• _Activity_: Would you reproduce exactly the lines below from the one holding "amorphous In-Zn oxide" through the one holding "non-crystalline In-Ga oxide of metal composition In:Ga = 2:1, O", inclusive, and no others?

** Opening Input data block **

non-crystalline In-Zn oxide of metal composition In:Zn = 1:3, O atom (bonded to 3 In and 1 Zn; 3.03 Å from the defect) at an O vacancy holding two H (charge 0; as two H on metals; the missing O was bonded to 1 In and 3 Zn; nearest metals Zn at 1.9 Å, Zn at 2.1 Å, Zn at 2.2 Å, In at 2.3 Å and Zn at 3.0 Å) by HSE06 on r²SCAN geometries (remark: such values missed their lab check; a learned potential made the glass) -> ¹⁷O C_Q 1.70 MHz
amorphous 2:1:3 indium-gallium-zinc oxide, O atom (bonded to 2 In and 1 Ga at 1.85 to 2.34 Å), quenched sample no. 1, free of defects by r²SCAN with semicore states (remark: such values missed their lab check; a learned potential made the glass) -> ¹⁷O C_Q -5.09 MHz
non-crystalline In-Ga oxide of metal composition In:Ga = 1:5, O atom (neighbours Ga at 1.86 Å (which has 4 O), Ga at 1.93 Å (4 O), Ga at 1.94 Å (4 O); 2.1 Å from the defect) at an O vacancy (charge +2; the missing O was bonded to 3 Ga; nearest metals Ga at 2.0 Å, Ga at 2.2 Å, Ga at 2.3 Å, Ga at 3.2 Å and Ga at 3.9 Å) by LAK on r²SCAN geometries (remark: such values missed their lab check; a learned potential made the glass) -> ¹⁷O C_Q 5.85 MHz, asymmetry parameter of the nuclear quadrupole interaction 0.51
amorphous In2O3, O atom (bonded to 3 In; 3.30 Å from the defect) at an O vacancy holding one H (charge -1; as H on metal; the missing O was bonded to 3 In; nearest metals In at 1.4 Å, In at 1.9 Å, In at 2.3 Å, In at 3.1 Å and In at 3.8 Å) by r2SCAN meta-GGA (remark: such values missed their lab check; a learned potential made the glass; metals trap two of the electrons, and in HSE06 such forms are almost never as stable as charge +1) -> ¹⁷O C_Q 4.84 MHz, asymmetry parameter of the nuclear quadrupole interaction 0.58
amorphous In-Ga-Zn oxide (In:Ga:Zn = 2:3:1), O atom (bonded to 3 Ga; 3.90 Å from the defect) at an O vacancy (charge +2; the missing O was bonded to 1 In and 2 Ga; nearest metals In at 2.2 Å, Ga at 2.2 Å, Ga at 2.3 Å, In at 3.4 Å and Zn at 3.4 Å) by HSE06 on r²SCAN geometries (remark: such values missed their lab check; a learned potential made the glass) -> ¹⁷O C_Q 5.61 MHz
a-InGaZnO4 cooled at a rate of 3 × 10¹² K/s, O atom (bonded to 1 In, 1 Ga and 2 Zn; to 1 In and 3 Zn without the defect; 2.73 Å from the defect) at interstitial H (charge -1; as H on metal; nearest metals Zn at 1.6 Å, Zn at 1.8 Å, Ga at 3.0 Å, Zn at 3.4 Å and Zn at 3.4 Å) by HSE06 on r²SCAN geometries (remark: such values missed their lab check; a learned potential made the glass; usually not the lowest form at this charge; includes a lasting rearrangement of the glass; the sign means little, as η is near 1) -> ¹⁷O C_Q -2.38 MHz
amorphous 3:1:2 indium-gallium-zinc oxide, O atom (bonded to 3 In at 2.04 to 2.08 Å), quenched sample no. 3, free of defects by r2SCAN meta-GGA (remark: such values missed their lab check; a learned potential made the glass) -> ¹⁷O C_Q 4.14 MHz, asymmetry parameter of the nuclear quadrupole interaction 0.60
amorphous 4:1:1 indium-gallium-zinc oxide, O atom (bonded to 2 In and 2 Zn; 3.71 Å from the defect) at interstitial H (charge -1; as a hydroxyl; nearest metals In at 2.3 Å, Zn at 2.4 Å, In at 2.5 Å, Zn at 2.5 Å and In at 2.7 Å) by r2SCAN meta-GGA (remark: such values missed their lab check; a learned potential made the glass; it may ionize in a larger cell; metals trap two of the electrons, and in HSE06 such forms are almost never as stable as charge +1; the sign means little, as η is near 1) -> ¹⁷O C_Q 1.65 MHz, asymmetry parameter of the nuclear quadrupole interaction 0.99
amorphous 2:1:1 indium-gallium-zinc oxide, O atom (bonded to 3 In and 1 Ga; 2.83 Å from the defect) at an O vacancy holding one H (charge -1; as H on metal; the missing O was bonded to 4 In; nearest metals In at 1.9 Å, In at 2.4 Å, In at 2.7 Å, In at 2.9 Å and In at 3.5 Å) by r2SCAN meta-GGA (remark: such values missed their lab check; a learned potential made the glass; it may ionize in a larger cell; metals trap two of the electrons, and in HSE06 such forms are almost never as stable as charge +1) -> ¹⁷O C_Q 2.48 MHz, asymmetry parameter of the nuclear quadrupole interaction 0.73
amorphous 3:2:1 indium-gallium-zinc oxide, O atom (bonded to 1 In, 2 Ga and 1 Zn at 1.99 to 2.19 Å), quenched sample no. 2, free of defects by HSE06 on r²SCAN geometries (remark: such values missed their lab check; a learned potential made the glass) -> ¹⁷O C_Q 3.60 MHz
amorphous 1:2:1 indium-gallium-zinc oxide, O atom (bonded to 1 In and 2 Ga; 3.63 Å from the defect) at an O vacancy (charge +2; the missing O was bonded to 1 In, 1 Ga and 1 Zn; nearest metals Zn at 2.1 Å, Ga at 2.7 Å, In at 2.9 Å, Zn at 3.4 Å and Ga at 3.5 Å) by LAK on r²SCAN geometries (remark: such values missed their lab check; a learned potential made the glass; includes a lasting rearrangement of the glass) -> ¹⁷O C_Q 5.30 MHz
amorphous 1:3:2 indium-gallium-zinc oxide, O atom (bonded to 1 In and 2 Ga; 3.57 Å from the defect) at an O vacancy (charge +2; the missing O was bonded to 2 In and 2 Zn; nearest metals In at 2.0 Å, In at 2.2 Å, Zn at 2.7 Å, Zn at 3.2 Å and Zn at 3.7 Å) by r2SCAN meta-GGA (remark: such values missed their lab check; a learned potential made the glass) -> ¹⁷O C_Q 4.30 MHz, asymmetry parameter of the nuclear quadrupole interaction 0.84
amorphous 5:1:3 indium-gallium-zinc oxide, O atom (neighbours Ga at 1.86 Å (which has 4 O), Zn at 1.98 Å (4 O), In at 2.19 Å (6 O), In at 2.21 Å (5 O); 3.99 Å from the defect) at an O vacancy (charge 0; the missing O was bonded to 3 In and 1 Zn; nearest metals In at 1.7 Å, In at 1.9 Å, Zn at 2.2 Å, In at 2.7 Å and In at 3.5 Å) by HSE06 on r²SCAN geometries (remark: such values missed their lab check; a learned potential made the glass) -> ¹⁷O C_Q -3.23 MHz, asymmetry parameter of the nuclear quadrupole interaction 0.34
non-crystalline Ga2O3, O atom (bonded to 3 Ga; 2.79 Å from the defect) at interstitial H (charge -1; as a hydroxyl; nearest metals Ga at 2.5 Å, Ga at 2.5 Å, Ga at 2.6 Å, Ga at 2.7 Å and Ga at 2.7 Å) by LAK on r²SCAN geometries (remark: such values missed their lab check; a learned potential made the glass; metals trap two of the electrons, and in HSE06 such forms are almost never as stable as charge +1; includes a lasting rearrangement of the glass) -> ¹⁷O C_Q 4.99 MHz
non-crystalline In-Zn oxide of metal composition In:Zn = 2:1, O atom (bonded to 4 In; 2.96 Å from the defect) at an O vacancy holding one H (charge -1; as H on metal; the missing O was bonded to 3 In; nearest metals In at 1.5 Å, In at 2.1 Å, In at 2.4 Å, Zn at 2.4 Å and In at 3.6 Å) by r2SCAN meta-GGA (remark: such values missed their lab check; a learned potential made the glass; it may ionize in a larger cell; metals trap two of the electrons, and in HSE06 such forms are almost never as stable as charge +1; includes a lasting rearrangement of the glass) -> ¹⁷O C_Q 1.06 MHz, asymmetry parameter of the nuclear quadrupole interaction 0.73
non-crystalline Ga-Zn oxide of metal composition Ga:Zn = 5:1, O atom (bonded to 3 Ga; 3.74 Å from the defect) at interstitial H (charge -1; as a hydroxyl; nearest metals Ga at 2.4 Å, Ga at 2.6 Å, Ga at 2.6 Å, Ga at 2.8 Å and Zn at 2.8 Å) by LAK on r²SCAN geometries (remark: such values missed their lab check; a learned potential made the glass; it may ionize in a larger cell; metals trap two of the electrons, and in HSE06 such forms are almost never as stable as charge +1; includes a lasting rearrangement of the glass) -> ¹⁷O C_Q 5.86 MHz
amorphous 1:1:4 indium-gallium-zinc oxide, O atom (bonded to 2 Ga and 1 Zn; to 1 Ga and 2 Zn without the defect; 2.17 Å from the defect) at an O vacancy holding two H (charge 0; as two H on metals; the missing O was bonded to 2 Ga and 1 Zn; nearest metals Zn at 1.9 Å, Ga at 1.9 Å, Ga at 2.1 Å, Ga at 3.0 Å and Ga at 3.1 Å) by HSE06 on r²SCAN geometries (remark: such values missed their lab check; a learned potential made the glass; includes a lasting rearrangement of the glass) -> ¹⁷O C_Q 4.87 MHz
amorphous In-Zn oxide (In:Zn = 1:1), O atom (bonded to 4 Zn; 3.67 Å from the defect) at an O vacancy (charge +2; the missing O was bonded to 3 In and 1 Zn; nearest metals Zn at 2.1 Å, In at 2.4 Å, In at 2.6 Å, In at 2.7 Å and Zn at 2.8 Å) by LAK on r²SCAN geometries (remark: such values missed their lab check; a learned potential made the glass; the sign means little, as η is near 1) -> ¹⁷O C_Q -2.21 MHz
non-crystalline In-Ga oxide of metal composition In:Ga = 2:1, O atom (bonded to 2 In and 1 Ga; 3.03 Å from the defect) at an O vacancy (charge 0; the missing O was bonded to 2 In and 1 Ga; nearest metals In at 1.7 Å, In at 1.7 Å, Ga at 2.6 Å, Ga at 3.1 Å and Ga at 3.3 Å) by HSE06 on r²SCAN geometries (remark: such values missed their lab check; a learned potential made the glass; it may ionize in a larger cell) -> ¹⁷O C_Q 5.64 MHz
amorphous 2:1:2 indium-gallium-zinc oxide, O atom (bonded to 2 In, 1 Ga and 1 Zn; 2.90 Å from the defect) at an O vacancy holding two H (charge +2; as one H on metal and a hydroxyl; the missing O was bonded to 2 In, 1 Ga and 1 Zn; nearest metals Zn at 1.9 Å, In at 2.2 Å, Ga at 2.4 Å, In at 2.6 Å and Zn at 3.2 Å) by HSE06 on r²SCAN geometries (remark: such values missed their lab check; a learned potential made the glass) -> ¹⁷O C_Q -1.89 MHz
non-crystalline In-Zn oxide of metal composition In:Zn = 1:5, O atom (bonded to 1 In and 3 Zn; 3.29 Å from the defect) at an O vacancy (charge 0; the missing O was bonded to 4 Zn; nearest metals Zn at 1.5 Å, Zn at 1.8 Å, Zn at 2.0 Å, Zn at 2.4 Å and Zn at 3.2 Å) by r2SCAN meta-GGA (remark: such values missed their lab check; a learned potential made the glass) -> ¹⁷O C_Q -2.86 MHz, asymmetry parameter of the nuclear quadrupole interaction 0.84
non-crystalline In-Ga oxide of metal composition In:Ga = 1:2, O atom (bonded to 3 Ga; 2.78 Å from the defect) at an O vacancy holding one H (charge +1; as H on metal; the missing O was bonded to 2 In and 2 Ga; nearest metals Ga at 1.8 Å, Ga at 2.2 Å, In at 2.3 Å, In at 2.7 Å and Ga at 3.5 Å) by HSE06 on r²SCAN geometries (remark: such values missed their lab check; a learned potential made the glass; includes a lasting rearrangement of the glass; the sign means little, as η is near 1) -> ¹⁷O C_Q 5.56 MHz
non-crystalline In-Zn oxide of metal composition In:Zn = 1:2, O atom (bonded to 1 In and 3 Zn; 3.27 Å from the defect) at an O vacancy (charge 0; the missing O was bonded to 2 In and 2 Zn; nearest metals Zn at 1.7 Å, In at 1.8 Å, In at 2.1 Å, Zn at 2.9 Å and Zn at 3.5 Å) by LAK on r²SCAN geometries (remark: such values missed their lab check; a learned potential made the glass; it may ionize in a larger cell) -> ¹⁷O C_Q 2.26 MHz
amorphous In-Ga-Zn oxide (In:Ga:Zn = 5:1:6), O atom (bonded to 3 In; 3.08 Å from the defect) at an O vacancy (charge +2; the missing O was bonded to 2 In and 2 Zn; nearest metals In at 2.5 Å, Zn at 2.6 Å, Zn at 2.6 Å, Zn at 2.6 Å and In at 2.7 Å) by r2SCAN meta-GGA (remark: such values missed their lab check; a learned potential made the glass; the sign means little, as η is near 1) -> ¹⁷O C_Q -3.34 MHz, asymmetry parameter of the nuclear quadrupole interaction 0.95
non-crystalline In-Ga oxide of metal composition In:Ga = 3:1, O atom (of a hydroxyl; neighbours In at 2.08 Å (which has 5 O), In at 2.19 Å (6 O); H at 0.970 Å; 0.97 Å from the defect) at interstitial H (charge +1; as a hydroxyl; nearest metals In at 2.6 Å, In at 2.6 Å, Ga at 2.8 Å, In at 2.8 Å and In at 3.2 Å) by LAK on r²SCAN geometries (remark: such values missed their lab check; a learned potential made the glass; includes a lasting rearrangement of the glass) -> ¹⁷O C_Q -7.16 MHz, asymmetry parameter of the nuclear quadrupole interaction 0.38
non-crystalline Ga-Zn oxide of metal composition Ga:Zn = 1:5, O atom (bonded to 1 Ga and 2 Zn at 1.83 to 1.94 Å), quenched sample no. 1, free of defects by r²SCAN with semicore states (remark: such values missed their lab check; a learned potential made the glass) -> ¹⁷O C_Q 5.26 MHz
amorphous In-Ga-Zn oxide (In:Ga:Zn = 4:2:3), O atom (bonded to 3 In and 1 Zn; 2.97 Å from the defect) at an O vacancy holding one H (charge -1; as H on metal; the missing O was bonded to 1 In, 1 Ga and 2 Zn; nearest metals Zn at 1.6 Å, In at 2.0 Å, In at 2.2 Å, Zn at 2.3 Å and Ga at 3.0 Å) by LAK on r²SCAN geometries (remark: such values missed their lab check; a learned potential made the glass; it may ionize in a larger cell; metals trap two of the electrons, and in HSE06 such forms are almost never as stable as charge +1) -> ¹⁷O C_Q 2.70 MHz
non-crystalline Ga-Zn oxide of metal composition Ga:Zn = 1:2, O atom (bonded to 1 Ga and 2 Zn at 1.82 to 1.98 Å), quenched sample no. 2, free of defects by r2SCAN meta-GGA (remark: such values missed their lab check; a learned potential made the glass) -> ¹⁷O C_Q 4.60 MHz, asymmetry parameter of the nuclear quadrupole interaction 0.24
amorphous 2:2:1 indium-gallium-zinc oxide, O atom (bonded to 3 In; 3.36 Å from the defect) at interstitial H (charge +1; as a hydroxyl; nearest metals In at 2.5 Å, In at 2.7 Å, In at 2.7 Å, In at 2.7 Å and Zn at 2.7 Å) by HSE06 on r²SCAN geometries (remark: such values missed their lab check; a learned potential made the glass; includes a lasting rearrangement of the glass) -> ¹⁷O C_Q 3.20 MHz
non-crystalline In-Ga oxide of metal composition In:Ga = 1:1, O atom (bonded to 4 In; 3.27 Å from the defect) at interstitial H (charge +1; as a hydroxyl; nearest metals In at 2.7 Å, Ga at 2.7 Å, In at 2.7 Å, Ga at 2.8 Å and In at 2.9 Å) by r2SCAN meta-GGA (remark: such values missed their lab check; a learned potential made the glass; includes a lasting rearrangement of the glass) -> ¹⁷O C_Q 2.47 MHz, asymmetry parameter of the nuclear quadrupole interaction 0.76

** Closing Input data block **
** Opening Input data block **

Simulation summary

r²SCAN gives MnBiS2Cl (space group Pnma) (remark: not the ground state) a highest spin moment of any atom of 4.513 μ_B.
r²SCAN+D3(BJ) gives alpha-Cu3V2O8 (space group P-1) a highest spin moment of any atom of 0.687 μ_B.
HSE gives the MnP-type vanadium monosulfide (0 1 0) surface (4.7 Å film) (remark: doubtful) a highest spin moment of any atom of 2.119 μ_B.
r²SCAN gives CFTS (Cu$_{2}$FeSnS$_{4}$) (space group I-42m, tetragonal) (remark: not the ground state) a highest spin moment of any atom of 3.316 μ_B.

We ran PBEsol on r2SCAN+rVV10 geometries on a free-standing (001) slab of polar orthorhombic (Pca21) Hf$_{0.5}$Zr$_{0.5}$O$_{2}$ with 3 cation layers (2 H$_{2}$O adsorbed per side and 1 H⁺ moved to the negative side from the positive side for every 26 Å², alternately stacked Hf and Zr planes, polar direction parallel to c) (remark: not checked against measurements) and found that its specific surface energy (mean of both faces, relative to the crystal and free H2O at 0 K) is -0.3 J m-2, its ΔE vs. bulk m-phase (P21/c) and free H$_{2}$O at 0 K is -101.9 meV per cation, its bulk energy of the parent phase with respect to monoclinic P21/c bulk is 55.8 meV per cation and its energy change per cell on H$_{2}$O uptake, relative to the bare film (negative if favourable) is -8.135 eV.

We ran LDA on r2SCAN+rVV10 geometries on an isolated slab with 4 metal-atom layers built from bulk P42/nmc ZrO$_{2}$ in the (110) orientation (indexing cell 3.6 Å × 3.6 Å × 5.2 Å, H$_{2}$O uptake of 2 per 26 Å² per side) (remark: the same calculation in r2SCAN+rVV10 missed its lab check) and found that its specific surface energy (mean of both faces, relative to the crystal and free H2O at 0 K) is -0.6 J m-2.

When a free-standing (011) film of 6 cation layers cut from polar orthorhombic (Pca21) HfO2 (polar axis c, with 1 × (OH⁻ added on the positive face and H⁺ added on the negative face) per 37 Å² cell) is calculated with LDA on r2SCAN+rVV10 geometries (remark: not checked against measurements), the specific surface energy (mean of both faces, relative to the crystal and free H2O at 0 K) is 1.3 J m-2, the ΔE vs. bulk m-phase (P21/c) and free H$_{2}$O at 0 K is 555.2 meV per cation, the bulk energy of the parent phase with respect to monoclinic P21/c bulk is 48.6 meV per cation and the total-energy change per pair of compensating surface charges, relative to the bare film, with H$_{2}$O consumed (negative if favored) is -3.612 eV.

** Closing Input data block **

• _Answer for the task_:
amorphous In-Zn oxide (In:Zn = 1:1), O atom (bonded to 4 Zn; 3.67 Å from the defect) at an O vacancy (charge +2; the missing O was bonded to 3 In and 1 Zn; nearest metals Zn at 2.1 Å, In at 2.4 Å, In at 2.6 Å, In at 2.7 Å and Zn at 2.8 Å) by LAK on r²SCAN geometries (remark: such values missed their lab check; a learned potential made the glass; the sign means little, as η is near 1) -> ¹⁷O C_Q -2.21 MHz
non-crystalline In-Ga oxide of metal composition In:Ga = 2:1, O atom (bonded to 2 In and 1 Ga; 3.03 Å from the defect) at an O vacancy (charge 0; the missing O was bonded to 2 In and 1 Ga; nearest metals In at 1.7 Å, In at 1.7 Å, Ga at 2.6 Å, Ga at 3.1 Å and Ga at 3.3 Å) by HSE06 on r²SCAN geometries (remark: such values missed their lab check; a learned potential made the glass; it may ionize in a larger cell) -> ¹⁷O C_Q 5.64 MHz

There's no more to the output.